• What you should do:
Give all of the records again. Match them exactly.

Collected data:
+--
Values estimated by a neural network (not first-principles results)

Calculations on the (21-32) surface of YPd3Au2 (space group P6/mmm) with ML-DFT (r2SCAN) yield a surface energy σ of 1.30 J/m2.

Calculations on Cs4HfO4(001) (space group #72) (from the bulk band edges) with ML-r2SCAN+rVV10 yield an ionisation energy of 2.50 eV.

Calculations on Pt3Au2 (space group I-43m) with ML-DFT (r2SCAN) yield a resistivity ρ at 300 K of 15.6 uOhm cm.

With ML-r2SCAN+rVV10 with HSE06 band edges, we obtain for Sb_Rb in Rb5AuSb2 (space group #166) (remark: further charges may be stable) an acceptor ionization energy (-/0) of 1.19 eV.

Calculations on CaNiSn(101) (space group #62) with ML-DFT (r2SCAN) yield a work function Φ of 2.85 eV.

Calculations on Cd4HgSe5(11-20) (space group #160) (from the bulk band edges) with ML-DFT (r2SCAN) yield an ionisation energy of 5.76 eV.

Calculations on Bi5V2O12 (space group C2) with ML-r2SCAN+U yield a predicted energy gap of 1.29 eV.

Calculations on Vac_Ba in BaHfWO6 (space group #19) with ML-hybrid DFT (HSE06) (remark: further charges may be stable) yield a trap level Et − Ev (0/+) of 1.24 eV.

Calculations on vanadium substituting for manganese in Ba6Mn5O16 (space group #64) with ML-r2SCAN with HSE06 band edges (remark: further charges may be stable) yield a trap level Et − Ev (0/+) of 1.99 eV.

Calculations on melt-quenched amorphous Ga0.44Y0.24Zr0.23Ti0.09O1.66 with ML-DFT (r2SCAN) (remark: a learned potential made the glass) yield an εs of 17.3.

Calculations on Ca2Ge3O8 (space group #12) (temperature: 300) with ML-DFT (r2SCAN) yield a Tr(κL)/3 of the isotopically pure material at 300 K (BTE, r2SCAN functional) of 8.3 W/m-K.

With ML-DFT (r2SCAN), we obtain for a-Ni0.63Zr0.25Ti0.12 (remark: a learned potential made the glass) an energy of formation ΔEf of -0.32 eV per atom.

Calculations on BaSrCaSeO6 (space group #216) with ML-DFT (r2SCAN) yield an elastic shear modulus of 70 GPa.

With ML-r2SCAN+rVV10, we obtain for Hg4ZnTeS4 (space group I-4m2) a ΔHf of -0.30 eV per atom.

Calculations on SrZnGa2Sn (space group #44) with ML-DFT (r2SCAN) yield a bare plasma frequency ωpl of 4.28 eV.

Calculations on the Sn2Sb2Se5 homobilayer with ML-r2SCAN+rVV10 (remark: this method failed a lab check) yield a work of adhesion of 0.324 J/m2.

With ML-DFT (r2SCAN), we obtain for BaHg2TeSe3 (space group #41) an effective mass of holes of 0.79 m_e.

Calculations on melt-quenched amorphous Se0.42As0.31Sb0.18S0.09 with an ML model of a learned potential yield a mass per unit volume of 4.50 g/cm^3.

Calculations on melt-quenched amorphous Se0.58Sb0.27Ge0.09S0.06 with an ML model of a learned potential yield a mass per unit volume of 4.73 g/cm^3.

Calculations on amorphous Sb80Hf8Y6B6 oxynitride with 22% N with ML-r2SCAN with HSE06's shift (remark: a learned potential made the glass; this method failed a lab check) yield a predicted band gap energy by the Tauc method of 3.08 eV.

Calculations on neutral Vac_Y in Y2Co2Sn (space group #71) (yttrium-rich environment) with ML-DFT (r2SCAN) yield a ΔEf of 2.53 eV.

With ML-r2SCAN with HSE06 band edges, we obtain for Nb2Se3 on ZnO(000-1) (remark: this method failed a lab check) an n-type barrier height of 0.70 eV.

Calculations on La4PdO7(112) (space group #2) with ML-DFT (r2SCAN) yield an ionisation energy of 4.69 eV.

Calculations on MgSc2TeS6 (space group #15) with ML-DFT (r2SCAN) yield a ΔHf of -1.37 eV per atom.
+--
• Task result:
Values estimated by a neural network (not first-principles results)

Calculations on the (21-32) surface of YPd3Au2 (space group P6/mmm) with ML-DFT (r2SCAN) yield a surface energy σ of 1.30 J/m2.

Calculations on Cs4HfO4(001) (space group #72) (from the bulk band edges) with ML-r2SCAN+rVV10 yield an ionisation energy of 2.50 eV.

Calculations on Pt3Au2 (space group I-43m) with ML-DFT (r2SCAN) yield a resistivity ρ at 300 K of 15.6 uOhm cm.

With ML-r2SCAN+rVV10 with HSE06 band edges, we obtain for Sb_Rb in Rb5AuSb2 (space group #166) (remark: further charges may be stable) an acceptor ionization energy (-/0) of 1.19 eV.

Calculations on CaNiSn(101) (space group #62) with ML-DFT (r2SCAN) yield a work function Φ of 2.85 eV.

Calculations on Cd4HgSe5(11-20) (space group #160) (from the bulk band edges) with ML-DFT (r2SCAN) yield an ionisation energy of 5.76 eV.

Calculations on Bi5V2O12 (space group C2) with ML-r2SCAN+U yield a predicted energy gap of 1.29 eV.

Calculations on Vac_Ba in BaHfWO6 (space group #19) with ML-hybrid DFT (HSE06) (remark: further charges may be stable) yield a trap level Et − Ev (0/+) of 1.24 eV.

Calculations on vanadium substituting for manganese in Ba6Mn5O16 (space group #64) with ML-r2SCAN with HSE06 band edges (remark: further charges may be stable) yield a trap level Et − Ev (0/+) of 1.99 eV.

Calculations on melt-quenched amorphous Ga0.44Y0.24Zr0.23Ti0.09O1.66 with ML-DFT (r2SCAN) (remark: a learned potential made the glass) yield an εs of 17.3.

Calculations on Ca2Ge3O8 (space group #12) (temperature: 300) with ML-DFT (r2SCAN) yield a Tr(κL)/3 of the isotopically pure material at 300 K (BTE, r2SCAN functional) of 8.3 W/m-K.

With ML-DFT (r2SCAN), we obtain for a-Ni0.63Zr0.25Ti0.12 (remark: a learned potential made the glass) an energy of formation ΔEf of -0.32 eV per atom.

Calculations on BaSrCaSeO6 (space group #216) with ML-DFT (r2SCAN) yield an elastic shear modulus of 70 GPa.

With ML-r2SCAN+rVV10, we obtain for Hg4ZnTeS4 (space group I-4m2) a ΔHf of -0.30 eV per atom.

Calculations on SrZnGa2Sn (space group #44) with ML-DFT (r2SCAN) yield a bare plasma frequency ωpl of 4.28 eV.

Calculations on the Sn2Sb2Se5 homobilayer with ML-r2SCAN+rVV10 (remark: this method failed a lab check) yield a work of adhesion of 0.324 J/m2.

With ML-DFT (r2SCAN), we obtain for BaHg2TeSe3 (space group #41) an effective mass of holes of 0.79 m_e.

Calculations on melt-quenched amorphous Se0.42As0.31Sb0.18S0.09 with an ML model of a learned potential yield a mass per unit volume of 4.50 g/cm^3.

Calculations on melt-quenched amorphous Se0.58Sb0.27Ge0.09S0.06 with an ML model of a learned potential yield a mass per unit volume of 4.73 g/cm^3.

Calculations on amorphous Sb80Hf8Y6B6 oxynitride with 22% N with ML-r2SCAN with HSE06's shift (remark: a learned potential made the glass; this method failed a lab check) yield a predicted band gap energy by the Tauc method of 3.08 eV.

Calculations on neutral Vac_Y in Y2Co2Sn (space group #71) (yttrium-rich environment) with ML-DFT (r2SCAN) yield a ΔEf of 2.53 eV.

With ML-r2SCAN with HSE06 band edges, we obtain for Nb2Se3 on ZnO(000-1) (remark: this method failed a lab check) an n-type barrier height of 0.70 eV.

Calculations on La4PdO7(112) (space group #2) with ML-DFT (r2SCAN) yield an ionisation energy of 4.69 eV.

Calculations on MgSc2TeS6 (space group #15) with ML-DFT (r2SCAN) yield a ΔHf of -1.37 eV per atom.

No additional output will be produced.